Somewhere below is a line with "A: The formation enthalpy is -0.52 eV/atom." and, later, a line with "Answer: formation enthalpy -0.45 eV/atom"; repeat those two lines and all the lines between them, exactly as they are.

== THE DATA

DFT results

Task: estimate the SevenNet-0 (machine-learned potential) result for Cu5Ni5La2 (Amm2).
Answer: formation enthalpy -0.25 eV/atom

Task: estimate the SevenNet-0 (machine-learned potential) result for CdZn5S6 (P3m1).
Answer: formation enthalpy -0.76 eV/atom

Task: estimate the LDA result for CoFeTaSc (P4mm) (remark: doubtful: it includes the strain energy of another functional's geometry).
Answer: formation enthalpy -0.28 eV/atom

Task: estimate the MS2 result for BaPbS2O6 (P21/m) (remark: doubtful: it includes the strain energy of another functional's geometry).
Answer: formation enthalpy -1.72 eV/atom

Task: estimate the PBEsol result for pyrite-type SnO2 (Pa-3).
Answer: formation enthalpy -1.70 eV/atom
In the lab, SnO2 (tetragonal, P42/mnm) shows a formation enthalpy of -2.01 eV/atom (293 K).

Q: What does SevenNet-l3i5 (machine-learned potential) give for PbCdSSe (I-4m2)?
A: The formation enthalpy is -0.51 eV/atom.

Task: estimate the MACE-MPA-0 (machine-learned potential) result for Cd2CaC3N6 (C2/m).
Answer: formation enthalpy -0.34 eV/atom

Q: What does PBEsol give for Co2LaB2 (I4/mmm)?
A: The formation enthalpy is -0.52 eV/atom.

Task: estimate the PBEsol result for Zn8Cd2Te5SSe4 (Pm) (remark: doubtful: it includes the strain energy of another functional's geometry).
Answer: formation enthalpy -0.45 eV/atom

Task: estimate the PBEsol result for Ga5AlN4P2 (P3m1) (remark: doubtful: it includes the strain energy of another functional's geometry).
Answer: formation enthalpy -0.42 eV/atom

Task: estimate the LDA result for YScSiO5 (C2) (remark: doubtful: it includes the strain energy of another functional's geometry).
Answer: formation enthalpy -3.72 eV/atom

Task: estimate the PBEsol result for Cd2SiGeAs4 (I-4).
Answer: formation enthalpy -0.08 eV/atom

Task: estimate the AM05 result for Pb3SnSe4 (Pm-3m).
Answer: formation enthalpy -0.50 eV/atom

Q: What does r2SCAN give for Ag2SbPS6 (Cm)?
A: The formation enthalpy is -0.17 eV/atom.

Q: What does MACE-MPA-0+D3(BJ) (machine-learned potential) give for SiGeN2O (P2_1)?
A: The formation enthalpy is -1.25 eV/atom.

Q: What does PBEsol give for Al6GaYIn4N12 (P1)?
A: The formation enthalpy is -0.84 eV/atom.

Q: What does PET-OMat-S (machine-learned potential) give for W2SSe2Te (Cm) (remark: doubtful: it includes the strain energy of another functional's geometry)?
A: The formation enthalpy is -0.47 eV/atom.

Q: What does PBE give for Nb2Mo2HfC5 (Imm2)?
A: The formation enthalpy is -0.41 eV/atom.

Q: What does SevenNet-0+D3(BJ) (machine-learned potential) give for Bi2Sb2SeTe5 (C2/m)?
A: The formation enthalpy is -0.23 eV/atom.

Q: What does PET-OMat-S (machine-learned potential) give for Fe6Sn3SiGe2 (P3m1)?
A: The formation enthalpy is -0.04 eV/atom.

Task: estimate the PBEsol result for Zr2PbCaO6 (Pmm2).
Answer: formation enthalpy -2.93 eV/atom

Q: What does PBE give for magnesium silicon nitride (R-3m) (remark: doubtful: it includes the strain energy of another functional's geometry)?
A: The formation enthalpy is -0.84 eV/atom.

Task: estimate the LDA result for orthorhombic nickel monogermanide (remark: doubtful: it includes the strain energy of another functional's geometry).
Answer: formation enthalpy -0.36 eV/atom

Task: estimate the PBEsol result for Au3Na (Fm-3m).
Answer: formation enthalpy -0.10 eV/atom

====
== THE DATA

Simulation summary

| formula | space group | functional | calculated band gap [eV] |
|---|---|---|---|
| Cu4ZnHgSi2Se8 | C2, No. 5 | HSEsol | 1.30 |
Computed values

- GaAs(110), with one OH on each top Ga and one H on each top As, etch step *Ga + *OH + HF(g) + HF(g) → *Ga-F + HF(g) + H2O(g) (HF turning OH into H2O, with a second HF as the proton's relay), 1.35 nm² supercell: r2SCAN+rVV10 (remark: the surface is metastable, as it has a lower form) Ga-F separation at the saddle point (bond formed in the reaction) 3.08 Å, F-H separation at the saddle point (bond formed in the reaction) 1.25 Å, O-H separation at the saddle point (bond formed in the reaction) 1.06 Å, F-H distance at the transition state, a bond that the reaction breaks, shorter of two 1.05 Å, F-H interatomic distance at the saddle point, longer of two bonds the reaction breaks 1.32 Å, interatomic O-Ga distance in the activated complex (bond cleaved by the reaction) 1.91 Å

====
== THE DATA

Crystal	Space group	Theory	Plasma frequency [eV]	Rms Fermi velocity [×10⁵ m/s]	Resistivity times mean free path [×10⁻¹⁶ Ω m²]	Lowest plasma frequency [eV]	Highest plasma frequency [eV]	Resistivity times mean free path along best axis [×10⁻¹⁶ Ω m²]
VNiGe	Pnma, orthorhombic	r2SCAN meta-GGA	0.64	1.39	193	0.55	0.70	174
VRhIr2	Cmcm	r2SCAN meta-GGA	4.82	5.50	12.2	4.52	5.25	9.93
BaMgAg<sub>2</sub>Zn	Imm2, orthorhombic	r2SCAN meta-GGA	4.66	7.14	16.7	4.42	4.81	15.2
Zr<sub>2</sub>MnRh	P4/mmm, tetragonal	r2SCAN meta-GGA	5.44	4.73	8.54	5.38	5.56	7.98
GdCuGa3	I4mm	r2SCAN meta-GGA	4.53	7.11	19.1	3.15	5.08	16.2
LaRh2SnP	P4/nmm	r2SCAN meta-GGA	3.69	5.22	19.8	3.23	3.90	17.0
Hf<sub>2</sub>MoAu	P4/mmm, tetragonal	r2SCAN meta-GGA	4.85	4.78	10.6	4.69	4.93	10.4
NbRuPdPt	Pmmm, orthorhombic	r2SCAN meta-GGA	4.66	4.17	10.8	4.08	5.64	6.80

====

• SOLUTION FOR THIS PROBLEM:
A: The formation enthalpy is -0.52 eV/atom.

Task: estimate the PBEsol result for Zn8Cd2Te5SSe4 (Pm) (remark: doubtful: it includes the strain energy of another functional's geometry).
Answer: formation enthalpy -0.45 eV/atom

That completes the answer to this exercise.